*Exercise requirements*.
How does the data below read from its first line through the line containing "formula; space group;"? Print those lines exactly.

*Supplied data*.
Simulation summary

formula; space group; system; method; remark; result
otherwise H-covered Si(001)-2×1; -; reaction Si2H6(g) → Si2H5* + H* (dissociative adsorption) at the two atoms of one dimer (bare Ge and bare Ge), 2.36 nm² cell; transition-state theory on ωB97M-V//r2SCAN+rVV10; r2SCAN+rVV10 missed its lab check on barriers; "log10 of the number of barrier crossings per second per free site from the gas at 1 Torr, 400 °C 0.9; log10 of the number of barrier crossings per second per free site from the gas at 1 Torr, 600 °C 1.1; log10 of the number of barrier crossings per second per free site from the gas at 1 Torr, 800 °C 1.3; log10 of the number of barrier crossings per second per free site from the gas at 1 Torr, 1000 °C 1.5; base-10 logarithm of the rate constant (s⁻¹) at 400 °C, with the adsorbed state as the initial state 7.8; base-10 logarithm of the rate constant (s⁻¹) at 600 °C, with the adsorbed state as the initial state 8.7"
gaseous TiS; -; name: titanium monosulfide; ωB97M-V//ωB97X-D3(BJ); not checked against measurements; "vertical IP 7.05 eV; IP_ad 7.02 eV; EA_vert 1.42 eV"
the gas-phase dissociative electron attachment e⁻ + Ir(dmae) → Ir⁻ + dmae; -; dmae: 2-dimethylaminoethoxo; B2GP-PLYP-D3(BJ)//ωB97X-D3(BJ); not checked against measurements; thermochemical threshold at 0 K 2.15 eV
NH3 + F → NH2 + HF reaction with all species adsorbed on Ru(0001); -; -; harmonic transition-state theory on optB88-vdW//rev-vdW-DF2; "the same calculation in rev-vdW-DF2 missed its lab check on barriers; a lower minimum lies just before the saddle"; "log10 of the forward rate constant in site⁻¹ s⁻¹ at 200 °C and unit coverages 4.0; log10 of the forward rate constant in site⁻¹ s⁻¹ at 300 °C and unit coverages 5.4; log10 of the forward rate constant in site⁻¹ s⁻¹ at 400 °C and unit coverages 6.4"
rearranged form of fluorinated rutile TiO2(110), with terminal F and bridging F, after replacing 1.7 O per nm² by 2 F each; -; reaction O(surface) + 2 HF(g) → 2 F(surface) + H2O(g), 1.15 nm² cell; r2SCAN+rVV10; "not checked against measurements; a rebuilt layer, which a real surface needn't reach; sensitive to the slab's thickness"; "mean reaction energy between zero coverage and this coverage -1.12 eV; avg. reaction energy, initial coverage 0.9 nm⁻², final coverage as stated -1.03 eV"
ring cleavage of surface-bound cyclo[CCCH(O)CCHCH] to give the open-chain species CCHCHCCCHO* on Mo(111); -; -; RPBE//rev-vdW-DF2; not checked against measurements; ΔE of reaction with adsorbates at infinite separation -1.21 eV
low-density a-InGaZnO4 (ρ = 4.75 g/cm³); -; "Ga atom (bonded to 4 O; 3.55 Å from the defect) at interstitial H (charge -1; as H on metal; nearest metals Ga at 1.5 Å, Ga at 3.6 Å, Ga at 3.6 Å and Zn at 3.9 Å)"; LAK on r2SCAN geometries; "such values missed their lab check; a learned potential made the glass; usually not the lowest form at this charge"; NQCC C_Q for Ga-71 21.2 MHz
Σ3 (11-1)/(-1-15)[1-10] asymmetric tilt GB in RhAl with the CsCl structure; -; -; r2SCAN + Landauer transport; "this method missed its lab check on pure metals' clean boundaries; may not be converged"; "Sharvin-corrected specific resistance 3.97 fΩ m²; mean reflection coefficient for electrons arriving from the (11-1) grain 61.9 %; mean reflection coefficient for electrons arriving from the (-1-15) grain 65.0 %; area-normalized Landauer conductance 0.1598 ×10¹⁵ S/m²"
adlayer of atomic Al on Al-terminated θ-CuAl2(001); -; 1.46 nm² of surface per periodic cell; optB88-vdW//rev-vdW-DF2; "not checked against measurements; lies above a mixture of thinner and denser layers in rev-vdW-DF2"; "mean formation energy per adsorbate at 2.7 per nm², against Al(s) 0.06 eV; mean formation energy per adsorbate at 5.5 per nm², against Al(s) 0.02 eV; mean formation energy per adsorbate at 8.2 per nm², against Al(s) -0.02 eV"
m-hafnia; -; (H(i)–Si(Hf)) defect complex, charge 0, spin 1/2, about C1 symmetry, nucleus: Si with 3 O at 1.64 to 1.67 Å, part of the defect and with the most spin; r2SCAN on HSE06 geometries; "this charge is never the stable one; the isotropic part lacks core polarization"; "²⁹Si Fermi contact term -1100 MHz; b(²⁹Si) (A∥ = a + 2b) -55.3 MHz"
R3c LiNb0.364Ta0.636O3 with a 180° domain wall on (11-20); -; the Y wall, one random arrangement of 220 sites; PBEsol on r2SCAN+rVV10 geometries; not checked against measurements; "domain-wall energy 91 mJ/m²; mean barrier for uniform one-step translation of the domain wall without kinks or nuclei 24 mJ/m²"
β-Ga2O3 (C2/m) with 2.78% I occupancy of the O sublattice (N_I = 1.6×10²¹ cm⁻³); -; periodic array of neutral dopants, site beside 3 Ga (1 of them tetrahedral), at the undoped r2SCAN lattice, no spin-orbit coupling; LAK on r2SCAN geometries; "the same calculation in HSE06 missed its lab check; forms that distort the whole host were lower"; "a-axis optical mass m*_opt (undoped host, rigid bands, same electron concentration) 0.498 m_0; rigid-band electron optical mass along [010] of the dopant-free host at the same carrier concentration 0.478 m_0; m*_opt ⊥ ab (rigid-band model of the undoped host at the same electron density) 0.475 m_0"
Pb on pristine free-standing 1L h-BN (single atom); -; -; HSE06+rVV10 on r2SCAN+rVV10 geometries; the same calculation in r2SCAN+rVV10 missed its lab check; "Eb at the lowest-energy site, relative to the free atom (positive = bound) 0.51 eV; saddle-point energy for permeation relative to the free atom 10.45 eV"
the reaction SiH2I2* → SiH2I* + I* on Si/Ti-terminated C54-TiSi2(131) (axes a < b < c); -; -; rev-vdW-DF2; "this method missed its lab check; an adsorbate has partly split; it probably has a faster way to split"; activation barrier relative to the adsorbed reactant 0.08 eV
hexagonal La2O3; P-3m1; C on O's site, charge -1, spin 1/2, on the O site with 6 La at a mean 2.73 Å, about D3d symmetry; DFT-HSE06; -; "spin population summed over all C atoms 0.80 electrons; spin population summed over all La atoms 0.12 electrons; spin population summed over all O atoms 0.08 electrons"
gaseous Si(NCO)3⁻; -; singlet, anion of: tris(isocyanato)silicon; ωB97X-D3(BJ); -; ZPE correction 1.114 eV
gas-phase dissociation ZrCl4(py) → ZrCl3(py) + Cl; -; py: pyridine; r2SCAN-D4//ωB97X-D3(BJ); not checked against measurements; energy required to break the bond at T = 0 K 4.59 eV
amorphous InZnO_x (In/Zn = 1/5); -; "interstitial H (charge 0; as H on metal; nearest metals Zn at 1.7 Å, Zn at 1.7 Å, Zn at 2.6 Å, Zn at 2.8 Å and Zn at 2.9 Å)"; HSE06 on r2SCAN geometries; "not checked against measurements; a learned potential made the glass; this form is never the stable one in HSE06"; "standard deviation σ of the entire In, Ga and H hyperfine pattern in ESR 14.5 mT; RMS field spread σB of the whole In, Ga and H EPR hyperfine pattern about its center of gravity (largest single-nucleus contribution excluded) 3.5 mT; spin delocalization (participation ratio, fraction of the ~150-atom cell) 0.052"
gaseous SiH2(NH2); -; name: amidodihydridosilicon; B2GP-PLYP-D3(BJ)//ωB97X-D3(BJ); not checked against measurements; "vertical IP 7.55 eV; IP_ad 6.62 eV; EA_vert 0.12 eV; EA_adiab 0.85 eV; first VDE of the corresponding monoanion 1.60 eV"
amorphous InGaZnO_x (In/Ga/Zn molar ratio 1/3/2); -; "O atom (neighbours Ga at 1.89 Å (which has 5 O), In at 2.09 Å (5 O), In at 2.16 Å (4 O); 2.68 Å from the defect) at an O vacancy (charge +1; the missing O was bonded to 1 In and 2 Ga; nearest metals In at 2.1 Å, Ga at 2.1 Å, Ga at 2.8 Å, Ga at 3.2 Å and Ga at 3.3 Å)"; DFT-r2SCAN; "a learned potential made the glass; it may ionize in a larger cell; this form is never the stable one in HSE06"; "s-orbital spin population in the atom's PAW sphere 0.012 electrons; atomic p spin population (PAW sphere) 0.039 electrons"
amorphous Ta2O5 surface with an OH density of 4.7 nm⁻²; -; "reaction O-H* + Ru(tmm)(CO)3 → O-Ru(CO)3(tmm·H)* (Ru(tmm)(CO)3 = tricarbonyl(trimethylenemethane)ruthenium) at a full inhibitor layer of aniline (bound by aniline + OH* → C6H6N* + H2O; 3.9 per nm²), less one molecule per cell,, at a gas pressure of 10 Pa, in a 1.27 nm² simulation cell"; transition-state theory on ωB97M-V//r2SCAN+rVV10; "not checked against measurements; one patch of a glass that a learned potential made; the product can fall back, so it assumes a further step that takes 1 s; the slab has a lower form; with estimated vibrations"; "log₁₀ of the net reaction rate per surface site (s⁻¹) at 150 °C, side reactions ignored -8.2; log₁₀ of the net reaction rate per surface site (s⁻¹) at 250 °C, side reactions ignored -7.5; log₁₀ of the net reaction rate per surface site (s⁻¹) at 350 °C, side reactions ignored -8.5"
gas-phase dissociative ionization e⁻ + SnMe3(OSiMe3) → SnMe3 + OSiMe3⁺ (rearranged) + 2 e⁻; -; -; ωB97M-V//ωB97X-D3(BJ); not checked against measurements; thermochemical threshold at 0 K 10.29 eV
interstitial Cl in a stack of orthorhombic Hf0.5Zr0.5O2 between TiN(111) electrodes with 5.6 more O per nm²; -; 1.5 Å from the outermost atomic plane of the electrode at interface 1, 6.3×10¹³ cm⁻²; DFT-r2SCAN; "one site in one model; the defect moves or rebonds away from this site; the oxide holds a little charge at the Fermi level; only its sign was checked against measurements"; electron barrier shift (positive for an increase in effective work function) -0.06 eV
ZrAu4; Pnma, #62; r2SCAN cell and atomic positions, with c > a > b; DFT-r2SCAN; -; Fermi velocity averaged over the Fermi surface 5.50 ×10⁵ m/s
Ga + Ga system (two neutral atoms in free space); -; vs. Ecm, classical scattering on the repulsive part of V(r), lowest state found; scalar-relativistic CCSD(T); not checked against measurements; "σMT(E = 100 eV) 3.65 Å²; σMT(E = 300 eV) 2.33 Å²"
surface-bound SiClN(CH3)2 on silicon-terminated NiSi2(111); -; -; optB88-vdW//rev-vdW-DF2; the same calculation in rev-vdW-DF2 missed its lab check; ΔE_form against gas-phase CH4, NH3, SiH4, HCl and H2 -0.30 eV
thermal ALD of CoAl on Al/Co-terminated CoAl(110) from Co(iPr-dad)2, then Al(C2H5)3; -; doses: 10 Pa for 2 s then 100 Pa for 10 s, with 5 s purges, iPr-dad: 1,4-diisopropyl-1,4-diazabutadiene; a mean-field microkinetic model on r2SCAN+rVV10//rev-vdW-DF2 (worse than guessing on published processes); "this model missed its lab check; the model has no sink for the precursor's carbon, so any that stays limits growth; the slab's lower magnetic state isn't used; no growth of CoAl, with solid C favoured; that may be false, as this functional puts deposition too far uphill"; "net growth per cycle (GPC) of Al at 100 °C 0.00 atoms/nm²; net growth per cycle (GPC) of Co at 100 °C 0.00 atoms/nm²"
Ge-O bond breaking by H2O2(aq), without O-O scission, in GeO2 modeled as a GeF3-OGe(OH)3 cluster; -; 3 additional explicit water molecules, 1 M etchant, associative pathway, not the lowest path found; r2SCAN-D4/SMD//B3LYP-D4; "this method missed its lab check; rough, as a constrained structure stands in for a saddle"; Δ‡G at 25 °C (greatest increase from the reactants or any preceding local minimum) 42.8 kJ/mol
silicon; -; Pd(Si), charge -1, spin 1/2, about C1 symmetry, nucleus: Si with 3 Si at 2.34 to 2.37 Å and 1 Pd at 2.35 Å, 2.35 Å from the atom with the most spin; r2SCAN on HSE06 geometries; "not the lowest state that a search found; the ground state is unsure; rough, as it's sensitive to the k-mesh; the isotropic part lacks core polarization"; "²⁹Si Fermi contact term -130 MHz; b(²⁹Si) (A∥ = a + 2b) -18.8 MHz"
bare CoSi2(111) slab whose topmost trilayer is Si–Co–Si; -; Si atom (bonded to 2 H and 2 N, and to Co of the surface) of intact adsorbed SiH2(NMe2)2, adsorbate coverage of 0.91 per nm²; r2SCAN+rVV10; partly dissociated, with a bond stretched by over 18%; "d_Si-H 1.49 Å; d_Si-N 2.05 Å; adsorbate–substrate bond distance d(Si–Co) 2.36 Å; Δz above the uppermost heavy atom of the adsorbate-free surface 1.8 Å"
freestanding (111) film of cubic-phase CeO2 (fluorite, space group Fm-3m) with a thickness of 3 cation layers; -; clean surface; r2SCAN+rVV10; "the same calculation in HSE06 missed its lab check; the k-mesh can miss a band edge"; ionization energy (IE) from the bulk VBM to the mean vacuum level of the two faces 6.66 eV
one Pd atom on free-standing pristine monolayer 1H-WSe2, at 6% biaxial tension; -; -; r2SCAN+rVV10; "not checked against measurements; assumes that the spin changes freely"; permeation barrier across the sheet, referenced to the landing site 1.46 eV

*Solution to this problem*.
Simulation summary

formula; space group; system; method; remark; result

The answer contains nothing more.